About this exercise
Please find every line in the entries below that contains the string "RPBE", and copy it.

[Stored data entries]

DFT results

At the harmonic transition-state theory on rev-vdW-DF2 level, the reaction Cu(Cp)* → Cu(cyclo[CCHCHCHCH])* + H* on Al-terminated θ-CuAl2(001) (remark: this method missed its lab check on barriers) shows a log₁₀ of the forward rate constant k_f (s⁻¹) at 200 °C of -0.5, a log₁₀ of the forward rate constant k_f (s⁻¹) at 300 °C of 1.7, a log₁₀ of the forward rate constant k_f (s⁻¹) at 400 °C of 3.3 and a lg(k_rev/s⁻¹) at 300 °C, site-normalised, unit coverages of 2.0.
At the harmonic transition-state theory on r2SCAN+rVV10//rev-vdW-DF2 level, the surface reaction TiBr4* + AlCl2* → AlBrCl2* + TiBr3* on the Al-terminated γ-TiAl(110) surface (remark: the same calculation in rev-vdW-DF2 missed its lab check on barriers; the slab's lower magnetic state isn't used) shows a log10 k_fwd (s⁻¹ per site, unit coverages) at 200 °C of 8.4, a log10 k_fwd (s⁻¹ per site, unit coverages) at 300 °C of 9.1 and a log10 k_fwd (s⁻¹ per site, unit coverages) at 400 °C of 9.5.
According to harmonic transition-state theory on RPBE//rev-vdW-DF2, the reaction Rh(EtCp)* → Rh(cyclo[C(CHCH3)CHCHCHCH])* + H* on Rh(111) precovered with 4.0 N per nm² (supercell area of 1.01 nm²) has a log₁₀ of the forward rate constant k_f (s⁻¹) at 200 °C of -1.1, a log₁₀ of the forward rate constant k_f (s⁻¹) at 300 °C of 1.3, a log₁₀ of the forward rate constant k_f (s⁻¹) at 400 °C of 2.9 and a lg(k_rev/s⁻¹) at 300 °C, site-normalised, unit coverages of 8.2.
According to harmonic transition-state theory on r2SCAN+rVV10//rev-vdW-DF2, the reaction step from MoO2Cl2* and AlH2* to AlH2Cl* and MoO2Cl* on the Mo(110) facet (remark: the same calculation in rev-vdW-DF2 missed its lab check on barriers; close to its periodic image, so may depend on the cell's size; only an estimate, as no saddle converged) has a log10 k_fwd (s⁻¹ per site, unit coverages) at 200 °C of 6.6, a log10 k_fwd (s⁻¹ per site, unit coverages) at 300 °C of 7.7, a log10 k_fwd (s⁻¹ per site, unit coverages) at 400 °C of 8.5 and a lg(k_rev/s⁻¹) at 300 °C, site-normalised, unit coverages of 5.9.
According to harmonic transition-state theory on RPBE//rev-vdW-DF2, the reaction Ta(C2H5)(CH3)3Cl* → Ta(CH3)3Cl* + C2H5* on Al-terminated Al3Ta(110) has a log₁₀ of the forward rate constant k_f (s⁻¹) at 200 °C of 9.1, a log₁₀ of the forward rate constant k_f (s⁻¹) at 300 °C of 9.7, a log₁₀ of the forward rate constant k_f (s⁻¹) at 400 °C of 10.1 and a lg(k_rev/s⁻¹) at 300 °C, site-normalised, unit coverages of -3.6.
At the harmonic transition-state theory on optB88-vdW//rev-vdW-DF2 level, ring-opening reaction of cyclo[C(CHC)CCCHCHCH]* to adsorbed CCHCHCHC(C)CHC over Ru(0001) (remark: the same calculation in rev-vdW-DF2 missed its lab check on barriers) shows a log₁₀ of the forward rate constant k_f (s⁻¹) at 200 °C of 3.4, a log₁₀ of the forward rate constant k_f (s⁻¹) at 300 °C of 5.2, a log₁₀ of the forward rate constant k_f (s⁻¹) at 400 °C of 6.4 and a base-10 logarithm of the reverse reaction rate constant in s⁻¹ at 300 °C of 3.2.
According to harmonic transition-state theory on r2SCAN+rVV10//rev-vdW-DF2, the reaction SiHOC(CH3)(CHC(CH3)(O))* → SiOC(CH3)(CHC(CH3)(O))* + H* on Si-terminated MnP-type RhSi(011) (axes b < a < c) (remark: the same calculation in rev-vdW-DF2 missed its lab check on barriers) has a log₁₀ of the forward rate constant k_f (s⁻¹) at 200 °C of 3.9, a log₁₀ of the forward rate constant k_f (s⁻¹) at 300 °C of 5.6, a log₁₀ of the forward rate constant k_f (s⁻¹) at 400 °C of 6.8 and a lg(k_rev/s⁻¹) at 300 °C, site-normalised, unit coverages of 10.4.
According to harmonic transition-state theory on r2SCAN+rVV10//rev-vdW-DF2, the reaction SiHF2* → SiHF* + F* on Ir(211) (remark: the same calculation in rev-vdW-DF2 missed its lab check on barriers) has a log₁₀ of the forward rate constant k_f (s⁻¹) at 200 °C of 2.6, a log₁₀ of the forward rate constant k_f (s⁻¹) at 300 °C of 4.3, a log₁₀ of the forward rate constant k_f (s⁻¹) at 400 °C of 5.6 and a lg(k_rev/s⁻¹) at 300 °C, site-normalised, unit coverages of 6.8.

Output for this task
According to harmonic transition-state theory on RPBE//rev-vdW-DF2, the reaction Rh(EtCp)* → Rh(cyclo[C(CHCH3)CHCHCHCH])* + H* on Rh(111) precovered with 4.0 N per nm² (supercell area of 1.01 nm²) has a log₁₀ of the forward rate constant k_f (s⁻¹) at 200 °C of -1.1, a log₁₀ of the forward rate constant k_f (s⁻¹) at 300 °C of 1.3, a log₁₀ of the forward rate constant k_f (s⁻¹) at 400 °C of 2.9 and a lg(k_rev/s⁻¹) at 300 °C, site-normalised, unit coverages of 8.2.
According to harmonic transition-state theory on RPBE//rev-vdW-DF2, the reaction Ta(C2H5)(CH3)3Cl* → Ta(CH3)3Cl* + C2H5* on Al-terminated Al3Ta(110) has a log₁₀ of the forward rate constant k_f (s⁻¹) at 200 °C of 9.1, a log₁₀ of the forward rate constant k_f (s⁻¹) at 300 °C of 9.7, a log₁₀ of the forward rate constant k_f (s⁻¹) at 400 °C of 10.1 and a lg(k_rev/s⁻¹) at 300 °C, site-normalised, unit coverages of -3.6.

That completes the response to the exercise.